■ ACTIVITY:
Once the records below have been read, copy them all out exactly.

■ PROVIDED RECORDS:
{"compound": "LiYCoWO6", "space_group": "P2_1, monoclinic", "method": "ML-r2SCAN+U shifted to the HSE06 gap", "ideal PCE at 0.5 μm absorber thickness (direct transitions only) [%]": 0.4}
{"compound": "CuZnAs2O7", "space_group": "P-1, triclinic", "method": "ML-r2SCAN shifted to the HSE06 gap", "ideal PCE at 0.5 μm absorber thickness (direct transitions only) [%]": 0.1}
{"compound": "InRh3S6", "space_group": "P4mm, tetragonal", "method": "ML-r2SCAN+rVV10 shifted to the HSE06 gap", "ideal PCE at 0.5 μm absorber thickness (direct transitions only) [%]": 22.9}
{"compound": "BaAc2NiO5", "space_group": "Immm, orthorhombic", "method": "ML-r2SCAN+U shifted to the HSE06 gap", "ideal PCE at 0.5 μm absorber thickness (direct transitions only) [%]": 0.0}
{"compound": "AgCuZrTe3", "space_group": "C2/m", "method": "ML-r2SCAN shifted to the HSE06 gap", "ideal PCE at 0.5 μm absorber thickness (direct transitions only) [%]": 16.2}
{"compound": "Ba7Cd17O24", "space_group": "Pm, monoclinic", "method": "ML-r2SCAN shifted to the HSE06 gap", "ideal PCE at 0.5 μm absorber thickness (direct transitions only) [%]": 16.1}
{"compound": "Hf2CoRhBi2", "space_group": "I-42d, tetragonal", "method": "ML-r2SCAN shifted to the HSE06 gap", "ideal PCE at 0.5 μm absorber thickness (direct transitions only) [%]": 26.0}
{"compound": "P6H12Au4C17N2Cl8", "space_group": "P-1, triclinic", "method": "ML-r2SCAN+rVV10 shifted to the HSE06 gap", "ideal PCE at 0.5 μm absorber thickness (direct transitions only) [%]": 0.7}
{"compound": "Mn12Fe2NiF30", "space_group": "C2/c, monoclinic", "method": "ML-r2SCAN+U shifted to the HSE06 gap", "ideal PCE at 0.5 μm absorber thickness (direct transitions only) [%]": 0.1}
{"compound": "K2InCuBr4", "space_group": "P2/m, monoclinic", "method": "ML-r2SCAN+rVV10 shifted to the HSE06 gap", "ideal PCE at 0.5 μm absorber thickness (direct transitions only) [%]": 1.2}
{"compound": "Rb2YScSe4", "space_group": "P2/m, monoclinic", "method": "ML-r2SCAN shifted to the HSE06 gap + SOC", "ideal PCE at 0.5 μm absorber thickness (direct transitions only) [%]": 6.1}
{"compound": "Rb2BaSiO4", "space_group": "C2/m", "method": "ML-r2SCAN shifted to the HSE06 gap", "ideal PCE at 0.5 μm absorber thickness (direct transitions only) [%]": 0.0}
{"compound": "Li4FeIrSe6", "space_group": "C2, monoclinic", "method": "ML-r2SCAN+U shifted to the HSE06 gap", "ideal PCE at 0.5 μm absorber thickness (direct transitions only) [%]": 22.5}
{"compound": "Li15Tc2I3O2F16", "space_group": "P2/c, monoclinic", "method": "ML-r2SCAN shifted to the HSE06 gap", "ideal PCE at 0.5 μm absorber thickness (direct transitions only) [%]": 0.5}
{"compound": "Ag5(VO4)Se", "space_group": "P4/nmm, tetragonal", "method": "ML-r2SCAN shifted to the HSE06 gap", "ideal PCE at 0.5 μm absorber thickness (direct transitions only) [%]": 20.3}
{"compound": "TlPbCoCl4", "space_group": "I-4, tetragonal", "method": "ML-r2SCAN+U+rVV10 shifted to the HSE06 gap", "ideal PCE at 0.5 μm absorber thickness (direct transitions only) [%]": 0.1}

■ THE ANSWER:
{"compound": "LiYCoWO6", "space_group": "P2_1, monoclinic", "method": "ML-r2SCAN+U shifted to the HSE06 gap", "ideal PCE at 0.5 μm absorber thickness (direct transitions only) [%]": 0.4}
{"compound": "CuZnAs2O7", "space_group": "P-1, triclinic", "method": "ML-r2SCAN shifted to the HSE06 gap", "ideal PCE at 0.5 μm absorber thickness (direct transitions only) [%]": 0.1}
{"compound": "InRh3S6", "space_group": "P4mm, tetragonal", "method": "ML-r2SCAN+rVV10 shifted to the HSE06 gap", "ideal PCE at 0.5 μm absorber thickness (direct transitions only) [%]": 22.9}
{"compound": "BaAc2NiO5", "space_group": "Immm, orthorhombic", "method": "ML-r2SCAN+U shifted to the HSE06 gap", "ideal PCE at 0.5 μm absorber thickness (direct transitions only) [%]": 0.0}
{"compound": "AgCuZrTe3", "space_group": "C2/m", "method": "ML-r2SCAN shifted to the HSE06 gap", "ideal PCE at 0.5 μm absorber thickness (direct transitions only) [%]": 16.2}
{"compound": "Ba7Cd17O24", "space_group": "Pm, monoclinic", "method": "ML-r2SCAN shifted to the HSE06 gap", "ideal PCE at 0.5 μm absorber thickness (direct transitions only) [%]": 16.1}
{"compound": "Hf2CoRhBi2", "space_group": "I-42d, tetragonal", "method": "ML-r2SCAN shifted to the HSE06 gap", "ideal PCE at 0.5 μm absorber thickness (direct transitions only) [%]": 26.0}
{"compound": "P6H12Au4C17N2Cl8", "space_group": "P-1, triclinic", "method": "ML-r2SCAN+rVV10 shifted to the HSE06 gap", "ideal PCE at 0.5 μm absorber thickness (direct transitions only) [%]": 0.7}
{"compound": "Mn12Fe2NiF30", "space_group": "C2/c, monoclinic", "method": "ML-r2SCAN+U shifted to the HSE06 gap", "ideal PCE at 0.5 μm absorber thickness (direct transitions only) [%]": 0.1}
{"compound": "K2InCuBr4", "space_group": "P2/m, monoclinic", "method": "ML-r2SCAN+rVV10 shifted to the HSE06 gap", "ideal PCE at 0.5 μm absorber thickness (direct transitions only) [%]": 1.2}
{"compound": "Rb2YScSe4", "space_group": "P2/m, monoclinic", "method": "ML-r2SCAN shifted to the HSE06 gap + SOC", "ideal PCE at 0.5 μm absorber thickness (direct transitions only) [%]": 6.1}
{"compound": "Rb2BaSiO4", "space_group": "C2/m", "method": "ML-r2SCAN shifted to the HSE06 gap", "ideal PCE at 0.5 μm absorber thickness (direct transitions only) [%]": 0.0}
{"compound": "Li4FeIrSe6", "space_group": "C2, monoclinic", "method": "ML-r2SCAN+U shifted to the HSE06 gap", "ideal PCE at 0.5 μm absorber thickness (direct transitions only) [%]": 22.5}
{"compound": "Li15Tc2I3O2F16", "space_group": "P2/c, monoclinic", "method": "ML-r2SCAN shifted to the HSE06 gap", "ideal PCE at 0.5 μm absorber thickness (direct transitions only) [%]": 0.5}
{"compound": "Ag5(VO4)Se", "space_group": "P4/nmm, tetragonal", "method": "ML-r2SCAN shifted to the HSE06 gap", "ideal PCE at 0.5 μm absorber thickness (direct transitions only) [%]": 20.3}
{"compound": "TlPbCoCl4", "space_group": "I-4, tetragonal", "method": "ML-r2SCAN+U+rVV10 shifted to the HSE06 gap", "ideal PCE at 0.5 μm absorber thickness (direct transitions only) [%]": 0.1}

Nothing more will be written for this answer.